Only the count is expected: the number of lines below that contain "ordered".

:: Listed entries

# Estimates from a network trained on simulations for known or invented materials (not calculations)

Task: estimate the ML-r²SCAN+rVV10 result for I4/mmm La$_2$BiO$_2$(101) on top of Fm$\bar{3}$m CrN(100) (remark: this method failed a lab check).
Answer: interfacial work of separation 1.2 J/m2

Q: What does ML-r2SCAN give for Al$_{12}$Sn$_{21}$Te$_{43}$Se$_{24}$ glass (remark: a learned potential made the glass)?
A: The DC dielectric constant is 27.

Ga₂InPtLa [P4/nmm]
functional: ML-r²SCAN
plasma energy ħω_p: 4.68 eV

NbAuCaSe₃ [P-3]
functional: ML-r²SCAN
plasma energy ħω_p: 1.00 eV

ordered Ca₀.₅Sr₄.₅Hf [P-3m1]
functional: ML-r²SCAN
plasma energy ħω_p: 1.51 eV

W₃PtNi₄₅Cu₃Al₁₂ [Amm2]
functional: ML-r²SCAN
plasma energy ħω_p: 2.09 eV

Au₆Ru₄Ni₄Mn₃La₁₄ [P-4]
functional: ML-r²SCAN
plasma energy ħω_p: 1.58 eV

LaSbTe [P4/nmm]
functional: ML-r²SCAN
plasma energy ħω_p: 4.06 eV

EuY₃PRu₂C₂ [Cmcm]
functional: ML-r²SCAN
plasma energy ħω_p: 2.25 eV

Rh₅RuGaGdCe [Cmm2]
functional: ML-r²SCAN
plasma energy ħω_p: 3.16 eV

NiGa₈Al₁₄Mn [Amm2]
functional: ML-r²SCAN
plasma energy ħω_p: 4.16 eV

MnCr₅V₆ [Immm]
functional: ML-r²SCAN
plasma energy ħω_p: 5.11 eV

ZnCu48Si8Ni16Pt7 [R-3m]
functional: ML-r²SCAN
plasma energy ħω_p: 3.77 eV

ordered Au₃Ga₀.₅Al₀.₅ [I4/mmm]
functional: ML-r²SCAN
plasma energy ħω_p: 7.34 eV

Se₄CoAu [C2/c]
functional: ML-r²SCAN
plasma energy ħω_p: 0.86 eV

Sn₈Ni₉Zr₈ [F-43m]
functional: ML-r²SCAN
plasma energy ħω_p: 1.54 eV

Si₈RuSc₂ [C2/m]
functional: ML-r²SCAN
plasma energy ħω_p: 3.20 eV

Te₂RuPtSn₄ [Amm2]
functional: ML-r²SCAN
plasma energy ħω_p: 3.07 eV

Estimates, from a fitted model

For each compound: ML-estimated formation enthalpy [eV atom⁻¹]; ML-estimated mean atomic volume [Å³]; ML-estimated thermal conductivity [W/(cm K)]; ML-estimated Debye temperature [kelvin]; ML-estimated hardness H [GPa]
InTa5O14 = -2.94 12.24 0.028 345 8.6
Cr3.72Pt0.28 = 0.04 12.20 0.09 522 7.3
SbAu = -0.05 23.3 0.27 151 1.45
ZrLu2SrC3N8 = -1.07 14.46 0.029 364 6.9
BrEu3Te4 = -1.71 31.9 0.009 168 1.41
BiIO0.35Se0.65 = -0.56 29.7 0.0062 128 0.96
AlO = -2.82 12.22 0.23 656 10.3
TeNi2 = -0.19 15.41 0.17 261 3.02
Al6Ba (P2_1/m, no. 11) = -0.20 22.2 0.23 395 3.70
V5YbO14 (Pnma, no. 62) = -2.60 13.46 0.024 407 5.9
Zn2Pd = -0.45 14.93 0.8 291 3.67
TeIn2O6 = -1.67 12.03 0.19 460 7.7
Pt6Pd4Ta3Lu3 = -0.88 16.92 0.12 232 4.81
Pt5Gd = -0.58 17.63 0.26 260 4.06
SrNaF3 = -3.70 14.97 0.029 391 1.06
MoCaCl6 = -1.67 26.3 0.016 191 1.46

ML estimates for possibly hypothetical materials (not first-principles results).

| compound | space group | functional | phonon-limited resistivity at 300 K [μΩ cm] |
|---|---|---|---|
| ZrScZn3 | Cmcm | ML-r²SCAN | 52 |
| ErScAl | I4/mmm | ML-r²SCAN | 71 |
| YP2 | Pnma | ML-r²SCAN | 60 |
| Fe15Co2Te | P3m1 | ML-r²SCAN | 27.4 |
| Sr3Pd2P3 | Cmcm | ML-r²SCAN | 58 |
| SrIr3Sn2 | P6/mmm | ML-PBEsol + SOC | 22.5 |
| La3Co4Ga2 | C2/m | ML-r²SCAN | 137 |
| Ti5Cd4C3 | R-3m | ML-GGA-PBEsol | 14.7 |
| Hg2Hf2Zr2N3 | P-3m1 | ML-r²SCAN | 32.4 |
| PtAgIn4 | P4/mmm | ML-r²SCAN | 7.3 |
| Sr2HfTaO6 | Fm-3m | ML-GGA-PBEsol | 19.3 |
| Ca2C | P42/mnm | ML-r²SCAN | 27.8 |
| HfNbSb2 | P4/nmm | ML-r²SCAN | 26.9 |
| CoNiAl4 | I4/mmm | ML-r²SCAN | 9.4 |
| TiFeB | P-62m | ML-r²SCAN | 41.8 |
| Ba3Ca3Cd2O2 | Pmmm | ML-r²SCAN | 65 |
| Ba3Ag4Al4 | I-43m | ML-r²SCAN | 83 |
| NdNiSiN | I-42m | ML-r²SCAN | 28.7 |
| SrNi2Ga3 | Cmcm | ML-PBEsol + SOC | 28.2 |
| Sc2B3C3 | P63/mcm | ML-r²SCAN | 21.6 |
| Dy2IrPt | Fm-3m | ML-r²SCAN | 9.2 |
| Li3AgPt12O24 | Cm | ML-GGA-PBEsol | 48 |
| Rh3In | Pm-3m | ML-GGA-PBEsol | 20.8 |
| Mg3ScAl21Zn5Ir24 | P-42m | ML-r²SCAN | 6.7 |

ML-HSE06 + SOC predicts that the In$_{0.9375}$Ga$_{0.0625}$As–In$_{0.8125}$Al$_{0.1875}$As$_{0.6875}$Sb$_{0.3125}$ heterointerface, (001) orientation, at the in-plane lattice constant of InP (remark: this method failed a lab check) has a barrier height for electrons going from In$_{0.9375}$Ga$_{0.0625}$As to In$_{0.8125}$Al$_{0.1875}$As$_{0.6875}$Sb$_{0.3125}$ of 0.4 eV.
ML-r2SCAN predicts that Cs$_4$Sr$_6$Zn$_3$Si$_5$O$_{21}$ in P$\bar{4}$3n has an electron effective mass m* of 0.5 m_e.
ML-r2SCAN+rVV10 with HSE06 band edges gives P63/mmc AgCoO2(10-12) on P63/mmc WSe2(0001) a barrier height for holes going from AgCoO$_2$ to WSe$_2$ of -0.7 eV.
ML-r2SCAN+rVV10 gives Ag(111) on La2SiO5(−101) (X1 oxyorthosilicate structure) (remark: this method failed a lab check) a reversible work per unit area to separate the interface into two free surfaces of 0.7 J/m2.
ML-r2SCAN gives Y$_4$PtSe$_3$ in Cmmm a plasma frequency ω$_p$ of 2.7 eV.
ML-r2SCAN predicts that TlCu$_2$F$_5$ in Imma has a shear modulus of elasticity of 19 GPa.
ML-r2SCAN with HSE06 band edges predicts that Er5Ga3 on GaP(001) (remark: this method failed a lab check; 4f levels left out) has an electron Schottky barrier of 0.8 eV.
ML-r2SCAN predicts that the SrMg$_9$Pd$_2$(100) surface in I4$_1$/amd has a surface energy γ of 0.8 J/m2.
ML-r2SCAN gives KNOF$_2$ in Pnma an electron effective mass m* of 9 m_e.
ML-HSE06 + SOC gives the In$_{0.5}$Ga$_{0.5}$As–In$_{0.4375}$Ga$_{0.5625}$As$_{0.875}$P$_{0.125}$ heterointerface, (110) orientation, at the in-plane lattice constant of InP (remark: this method failed a lab check) a barrier height for holes going from In$_{0.5}$Ga$_{0.5}$As to In$_{0.4375}$Ga$_{0.5625}$As$_{0.875}$P$_{0.125}$ of 0.0 eV.
ML-HSE06 + SOC gives AlAs0.5P0.5/In0.1875Al0.75Ga0.0625As0.875Sb0.125 on Ge0.90625Sn0.09375(001) (remark: this method failed a lab check) a barrier height for holes going from AlAs$_{0.5}$P$_{0.5}$ to In$_{0.1875}$Al$_{0.75}$Ga$_{0.0625}$As$_{0.875}$Sb$_{0.125}$ of -0.4 eV.
ML-r2SCAN predicts that the Cu(Hf) alloy at 400 K has a ΔG$_{seg}$ at grain boundaries of -0.9 eV.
compound & space group & system & method & remark & change in net magnetic moment [μ_B] \\
\hline
Ge5S6O4 & Pcca & neutral S vacancy, S-rich & ML-r²SCAN & - & 0.0 \\
Zn$_{12}$BiSb$_2$Pt$_{45}$ & P4/mmm & point defect V$_{Zn}^{×}$, Zn-rich & ML-r²SCAN & - & 0.0 \\
Bi$_2$PbO$_4$ & Pbcm & point defect V$_{O}^{×}$, O-rich & ML-r²SCAN & - & 0.0 \\
Au$_2$CdO$_4$ & Fd$\bar{3}$m & point defect V$_{Au}^{×}$, Au-rich & ML-r²SCAN & - & 1.0 \\
Hf$_3$AuCa$_{24}$O$_{32}$ & P4/mmm & point defect V$_{Au}^{×}$, Au-rich & ML-r²SCAN & - & 0.8 \\
Au$_2$Zr & I4/mmm & point defect V$_{Au}^{×}$, Au-rich & ML-r²SCAN & - & 0.0 \\
NiHf$_5$Se$_3$ & P6$_3$/mcm & point defect V$_{Hf}^{×}$, Hf-rich & ML-r²SCAN & - & 0.0 \\
V$_2$ZrSi$_4$ & I4/mmm & point defect Vac$_{Si}^{×}$, Si-rich & ML-r²SCAN & - & 0.0 \\
Tb$_2$CaO$_4$ & Pnma & point defect V$_{Tb}^{×}$, Tb-rich & ML-r²SCAN & 4f moments left out & 1.3 \\
C$_{22}$H$_{24}$N$_4$TiO$_8$ & P$\bar{1}$ & point defect V$_{H}^{×}$, H-rich & ML-r²SCAN+rVV10 & - & 1.0 \\
yttrium hypocarbide & R$\bar{3}$m & point defect V$_{Y}^{×}$, Y-rich & ML-r²SCAN+rVV10 & - & 0.3 \\
ordered Mg$_{0.5}$Zn$_{0.5}$Se & I$\bar{4}$2d & point defect V$_{Zn}^{×}$, Zn-rich & ML-r²SCAN+rVV10 & - & 1.1 \\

{"formula": "Cu5Cd3", "sg": "Cmmm, No. 65", "case": "(221) surface plane", "xc": "ML-DFT (r2SCAN)", "DFT-r2SCAN NH3 adsorption energy [eV]": -0.5}
{"formula": "Ir8Cu8I", "sg": "C2/m, No. 12", "case": "(001) surface plane", "xc": "ML-DFT (r2SCAN)", "E_ads(O) from r2SCAN [eV]": 1.9}
{"formula": "Si3O2", "sg": "P21/m, No. 11", "case": "(001) surface plane", "xc": "ML-RPBE", "RPBE-calculated adsorption energy E_ads for COOH [eV]": -0.6}
{"formula": "Fe3GaGe2", "sg": "P6/mmm", "case": "(0001) surface", "xc": "ML-RPBE", "O adsorption energy (RPBE) [eV]": -0.2}
{"formula": "Nb3W2Si3C", "sg": "P63/mcm", "case": "(10-10) surface", "xc": "ML-RPBE", "O adsorption energy (RPBE) [eV]": -1.1}
{"formula": "CaTe", "sg": "Fm-3m", "case": "(100) surface", "xc": "an ML model of the study of adsorption in HSE06 (starting from r²SCAN's structures)", "hybrid-DFT (HSE06) adsorption energy for *H [eV]": 1.8}
{"formula": "In3Br4", "sg": "R-3m, No. 166", "case": "(0001) surface plane", "xc": "an ML model of the study of adsorption in HSE06 (starting from r²SCAN's structures)", "hybrid-DFT (HSE06) adsorption energy for *H [eV]": 0.7}
{"formula": "NaMn5Ge3", "sg": "Cmcm, No. 63", "case": "(001) surface plane", "xc": "ML-DFT (r2SCAN)", "E_ads(C) from r2SCAN [eV]": 2.3}
{"formula": "CrCoSi", "sg": "P-62m, No. 189", "case": "(11-21) surface plane", "xc": "ML-DFT (r2SCAN)", "E_ads(S) from r2SCAN [eV]": -2.4}
{"formula": "Hf2MoY", "sg": "P4/mmm, No. 123", "case": "(001) surface plane", "xc": "an ML model of the study of adsorption in HSE06+D4 (starting from r²SCAN's structures)", "sulfur adsorption energy E_ads at the HSE06-D4 level [eV]": -3.9}
{"formula": "Ni3Sr", "sg": "Pm-3m", "case": "(111) surface", "xc": "ML-DFT (r2SCAN)", "E_ads(F) from r2SCAN [eV]": -2.0}
{"formula": "Zr5NdRh3", "sg": "P63/mcm, No. 193", "case": "(10-10) surface plane", "xc": "ML-RPBE", "N adsorption energy (RPBE) [eV]": -2.5}
{"formula": "Sr2IrO4", "sg": "P-62m, No. 189", "case": "(10-10) surface plane", "xc": "ML-RPBE", "H adsorption energy (RPBE) [eV]": -1.1}
{"formula": "K3Pt4Pb4", "sg": "I-43m", "case": "(100) surface", "xc": "ML-BEEF-vdW, on RPBE's structures", "adsorption energy ΔE_H calculated with the BEEF-vdW functional [eV]": -0.4}
{"formula": "TiMoN2", "sg": "Cmc21, No. 36", "case": "(150) surface plane", "xc": "ML-RPBE", "C adsorption energy (RPBE) [eV]": 1.8}
{"formula": "La4Sb2O", "sg": "I4/mmm", "case": "(110) surface", "xc": "ML-RPBE", "N adsorption energy (RPBE) [eV]": -2.0}
{"formula": "KTi3N4", "sg": "R-3m, No. 166", "case": "(10-17) surface plane", "xc": "ML-RPBE", "H adsorption energy (RPBE) [eV]": -0.4}
{"formula": "BIrIn6", "sg": "Cmmm", "case": "(110) surface", "xc": "ML-DFT (r2SCAN)", "E_ads(F) from r2SCAN [eV]": -1.1}
{"formula": "FeCo6Ge", "sg": "P-6m2, No. 187", "case": "(10-11) surface plane", "xc": "ML-BEEF-vdW, on RPBE's structures", "adsorption energy ΔE_H calculated with the BEEF-vdW functional [eV]": -0.5}
{"formula": "Nb6AgPt2Rh9", "sg": "C2/m, No. 12", "case": "(001) surface plane", "xc": "ML-RPBE", "RPBE-calculated adsorption energy E_ads for CO [eV]": -1.2}
{"formula": "NaInS2", "sg": "R-3m, No. 166", "case": "(0001) surface plane", "xc": "an ML model of the study of adsorption in HSE06 (starting from r²SCAN's structures)", "hybrid-DFT (HSE06) adsorption energy for *H [eV]": 1.3}
{"formula": "TbPt2Si2", "sg": "I4/mmm, No. 139", "case": "(001) surface plane", "xc": "ML-DFT (r2SCAN)", "DFT-r2SCAN COOH adsorption energy [eV]": -2.2}
{"formula": "BeAlAsTe", "sg": "R3m, No. 160", "case": "(11-23) surface plane", "xc": "ML-RPBE", "N adsorption energy (RPBE) [eV]": 0.7}
{"formula": "Sn3MoO6", "sg": "Pc, No. 7", "case": "(111) surface plane", "xc": "an ML model of the study of adsorption in HSE06+D4 (starting from r²SCAN+rVV10's structures)", "oxygen adsorption energy E_ads at the HSE06-D4 level [eV]": 1.1}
Estimates from a network trained on simulations

Crystal & Method & Remark & Valence-band edge of the film above that of the substrate [eV] \\
\hline
Fm-3m BaSe(100) on Fm-3m SrO(100) & ML-r2SCAN+rVV10 with HSE06 band edges & - & 0.73 \\
Pnma TlAgTe(100) on Pnnm RuSb2(110) & ML-r2SCAN+rVV10 with HSE06 band edges & - & 0.14 \\
F-43m CdS(110) on P2/c GdTaO4(010), fit 2 & ML-r2SCAN+rVV10 with HSE06 band edges & 4f levels left out & 2.05 \\
orthorhombic ScAlN$_{2}$(010) [wurtzite (10-10)] on top of orthorhombic CsS(011) & ML-r2SCAN+rVV10 with HSE06 band edges & - & 0.23 \\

Estimates, from a fitted model

# ML-estimated volume per atom [Å³]
cubic Ca2EuSbS6 (Fm-3m): 24.0
CuBi2I2O11: 13.74
trigonal K2Si2Pd2O7 (P-3): 15.22
LiAu6H2OF6: 14.15
titanium osmium germanide (TiOsGe3): 15.67
Pb2(HF2)(SbF6)F2: 13.99
Y2B5: 12.16
CoSe0.84Te0.16: 16.57
AgTi2(AsO4)3: 13.28
Pd2H6C4O4F: 10.57
Ca1.95Ba0.05Mn3O8: 11.57
SbIBr2F6: 21.4
terbium neodymium tungsten oxide (TbNdW2O8): 13.28
monoclinic Cu2Al2Ge4O13 (P21/m): 11.84
PbBr1.99Cl0.01: 30.2
YBaAsO: 24.2
MnSbO: 17.93
ZnTe0.75S1.25: 22.1
rubidium beryllium fluoride (RbBeF3): 16.19
K12Sb4Rh21: 22.0
CuH6Zr4PO4: 10.32
Ag3HfF7: 14.30
CsCdAsS4: 28.8
HReO3: 9.79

Values estimated by a neural network for materials that may not exist (not calculations):

AlGaN2 (0001)/PtBi2 interface
functional: ML-r2SCAN with HSE06 band edges
remark: this method failed a lab check
Schottky barrier to the conduction band: 1.48 eV

MoNi3 on AlN(10-10)
functional: ML-r2SCAN with HSE06 band edges
remark: this method failed a lab check
Schottky barrier to the conduction band: 2.92 eV

HfH2 on Si(110)
functional: ML-r2SCAN with HSE06 band edges
remark: this method failed a lab check
Schottky barrier to the conduction band: 0.35 eV

ScPt3 on Si(111), with segregated Er
functional: ML-r2SCAN with HSE06 band edges
remark: this method failed a lab check; 4f levels left out
Schottky barrier to the conduction band: 0.56 eV

InAlAs2 (001)/Pt7Cu interface
functional: ML-r2SCAN with HSE06 band edges
remark: this method failed a lab check
Schottky barrier to the conduction band: 0.64 eV

ZrGe on CdS(0001)
functional: ML-r2SCAN with HSE06 band edges
remark: this method failed a lab check
Schottky barrier to the conduction band: -0.20 eV

ZrIr3 on 3C-SiC(110)
functional: ML-r2SCAN with HSE06 band edges
remark: this method failed a lab check
Schottky barrier to the conduction band: 0.65 eV

Rh2Si on AlGaN2(0001)
functional: ML-r2SCAN with HSE06 band edges
remark: this method failed a lab check
Schottky barrier to the conduction band: 1.99 eV

CaSi2 on SiGe(110)
functional: ML-r2SCAN with HSE06 band edges
remark: this method failed a lab check
Schottky barrier to the conduction band: 0.83 eV

4H-SiC (0001)/V3Rh interface
functional: ML-r2SCAN with HSE06 band edges
remark: this method failed a lab check
Schottky barrier to the conduction band: 1.09 eV

TiZn2 on α-Ga2O3(11-20)
functional: ML-r2SCAN with HSE06 band edges
remark: this method failed a lab check
Schottky barrier to the conduction band: 0.40 eV

LaB6 on CdSe(0001)
functional: ML-r2SCAN with HSE06 band edges
remark: this method failed a lab check
Schottky barrier to the conduction band: -0.38 eV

Learned estimates of DFT results for possibly hypothetical materials

Formula & Symmetry & Theory & Mean longitudinal polar phonon [meV] \\
\hline
monoclinic Ag2AuScF6 & C2/m, monoclinic & ML-r²SCAN & 37.5 \\
trigonal Ca3CO & P31m, trigonal & ML-r2SCAN+rVV10 and r2SCAN & 49.5 \\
Neural-network predictions for known or invented materials (not simulated directly):

With ML-r2SCAN+rVV10, we obtain for non-crystalline silicon yttrium oxynitride (Si0.83Y0.17O0.694N0.814) (remark: a learned potential made the glass) a formation energy of -2.03 eV atom⁻¹. Calculations on Mn3O(SeO3)3 (space group C2/m) with ML-r2SCAN+U yield a shear modulus G of 24.2 GPa. With ML-r2SCAN+rVV10, we obtain for ZrRh3 (100) (Pm-3m) grown on NbC (11-20) (P-62m) (remark: this method failed a lab check) an interfacial work of separation of 4.52 J/m². Calculations on the As1 O5 V1(101) surface (space group Pnma, orthorhombic) (from the bulk band edges) with ML-r2SCAN+U yield an ionization energy of 8.56 eV.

Machine-learning estimates for real and hypothetical materials (not first-principles results)

Formula  Space group  Method  Width of the hyperbolic frequency range [eV]
Ca2Fe3Al4  Fmmm  ML-r2SCAN  0.00
trigonal Zr7V2C9  P-31m, #162  ML-r2SCAN  0.00
orthorhombic CsAuCu4  Cmcm, #63  ML-r2SCAN  0.06
orthorhombic Ba2InAu  Pmc2_1, #26  ML-r2SCAN  0.00
orthorhombic La2Zn3Al  Imm2, #44  ML-r2SCAN  0.00
orthorhombic Fe4Co2Re2GeP5  Pnma, #62  ML-r2SCAN  0.00
orthorhombic La6As2CS3  Amm2, #38  ML-r2SCAN+rVV10  0.00
rhombohedral Sr2MgAl12Zn4Au  R-3m, #166  ML-r2SCAN  0.00
monoclinic In4Bi3Sb9Rh16  Pm, #6  ML-r2SCAN  0.00
Ba2SrCa3  Cmmm  ML-r2SCAN  0.00
NbGa2W3  C2/m  ML-r2SCAN  0.00
trigonal VMnIrZn  P3_121, #152  ML-r2SCAN  0.00
tetragonal Sr4LaIn5  P4/mmm, #123  ML-r2SCAN  0.00
trigonal Sm8Al3SeS4  P3m1, #156  ML-r2SCAN  0.00
Sc4IrPd2Zn  R-3m  ML-r2SCAN  0.00
monoclinic La3Zn16Pt4W2Au2  C2/m, #12  ML-r2SCAN  0.00
Pd5Ge3  Cmmm  ML-r2SCAN  0.00
tetragonal YPdSiN  P4/nmm, #129  ML-r2SCAN  0.00
tetragonal Mn2Co4AsP  P4/mmm, #123  ML-r2SCAN  0.00
tetragonal Nb3Al8Fe4Pd2  I4/mmm, #139  ML-r2SCAN  0.00
monoclinic LaCoGa  C2/m, #12  ML-r2SCAN  0.00
monoclinic Au4Ga2Sn5  C2/m, #12  ML-r2SCAN  0.00
tetragonal HfMn2Al5  I4/mmm, #139  ML-r2SCAN  0.00
monoclinic La6NP5  C2/m, #12  ML-r2SCAN+rVV10  0.00
rhombohedral Zr7Sc2Nb14GeB14  R-3m, #166  ML-r2SCAN  0.00
tetragonal Rh5Cu2GaMg2  P4/mbm, #127  ML-r2SCAN  0.00
monoclinic NiZn2Si2  C2/m, #12  ML-r2SCAN  0.00
triclinic Cu5Ni4Al  P-1, #2  ML-r2SCAN  0.00
tetragonal BaIn  I4/mmm, #139  ML-r2SCAN  0.00
hexagonal Y3RuSn3Ge2  P-62m, #189  ML-r2SCAN  0.00
hexagonal Sc6Ta5Mo4S15  P6_3/mmc, #194  ML-r2SCAN  0.00
Au2InSn  P-6m2  ML-r2SCAN  0.00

Properties predicted by machine learning for real and hypothetical materials

AsTeBr (space group R3m) | ML-HSE06+D3 | magnetization M 0.000 μ_B/atom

{"formula": "AlTi4N3(0001) contact to MgB9N(0001)", "xc": "ML-r²SCAN+rVV10 with HSE06 band edges", "remark": "this method failed a lab check", "electron barrier height [eV]": 0.82}
{"formula": "CaSc4Au5", "sg": "P4/mmm", "xc": "ML-r2SCAN", "compression modulus [GPa]": 97}
{"formula": "cubic SnCr4CuTe8", "sg": "F-43m", "xc": "ML-r2SCAN", "compression modulus [GPa]": 55}
{"formula": "4H-SiC with an a-Sn0.8Pr0.2O1.9 overlayer", "xc": "ML-r²SCAN with hybrid band edges", "remark": "a learned potential made the glass; this method failed a lab check; 4f levels left out", "Ec(Sn0.8Pr0.2O1.9) - Ec(4H-SiC) [eV]": -1.67}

Learned estimates of DFT results for materials that may not exist (not first-principles results).

ML-r²SCAN run on UNi2Ge2 (I4/mmm, No. 139) finished: enthalpy of formation = -0.51 eV/atom
ML-GGA-PBEsol run on Pt2FeAl (P-6m2, No. 187) finished: intrinsic resistivity at 300 K = 13.0 uOhm cm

::::

- [Result for this exercise] 3